> Task directions
Which lines below hold the word "hybrid"? Copy all of them.

> Data in this exercise
According to r²SCAN+rVV10, Lu6SbTe5 (P-3m1) has a net magnetic moment of 0.00 μB/atom.
At the r2SCAN meta-GGA level, MgCdSn2P4 (Pc) shows a net magnetic moment of 0.00 μB/atom.
According to HSE06 hybrid DFT, Na2Li2Cu2Se3 (I4mm) has a net magnetic moment of 0.00 μB/atom.
At the DFT (PBEsol) level, Ca2Mg2ZrN4 (R-3m) shows a net magnetic moment of 0.00 μB/atom.
At the r2SCAN meta-GGA level, W3Re2B4C3 (P3m1) shows a net magnetic moment of 0.00 μB/atom.
According to r2SCAN meta-GGA, LiRhIn2 (Fm-3m) has a net magnetic moment of 0.00 μB/atom.
At the HSE06 hybrid DFT level, bismuth niobate (P2/c) shows a net magnetic moment of 0.00 μB/atom.
According to DFT (PBE), PtGaGe (F-43m) has a net magnetic moment of 0.00 μB/atom.
At the r2SCAN meta-GGA level, CuGaF6 (R-3) shows a net magnetic moment of 0.00 μB/atom.
According to r²SCAN+rVV10, BaGaBi (P-3m1) has a net magnetic moment of 0.00 μB/atom.
According to HSE06 hybrid DFT, Li7Ag2As3 (I-4m2) has a net magnetic moment of 0.00 μB/atom.
At the r²SCAN+rVV10 level, Ag3TeI (R3) shows a net magnetic moment of 0.00 μB/atom.
At the r2SCAN meta-GGA level, lead bromochloride (Pnma) shows a net magnetic moment of 0.00 μB/atom.
According to r²SCAN+rVV10, BaIr (P63/mmc) has a net magnetic moment of 0.00 μB/atom.
At the r2SCAN meta-GGA level, AgS (P63/mmc) shows a net magnetic moment of 0.00 μB/atom.
According to r2SCAN meta-GGA, MoCrC2 (P-6m2) has a net magnetic moment of 0.00 μB/atom.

> Reply
According to HSE06 hybrid DFT, Na2Li2Cu2Se3 (I4mm) has a net magnetic moment of 0.00 μB/atom.
At the HSE06 hybrid DFT level, bismuth niobate (P2/c) shows a net magnetic moment of 0.00 μB/atom.
According to HSE06 hybrid DFT, Li7Ag2As3 (I-4m2) has a net magnetic moment of 0.00 μB/atom.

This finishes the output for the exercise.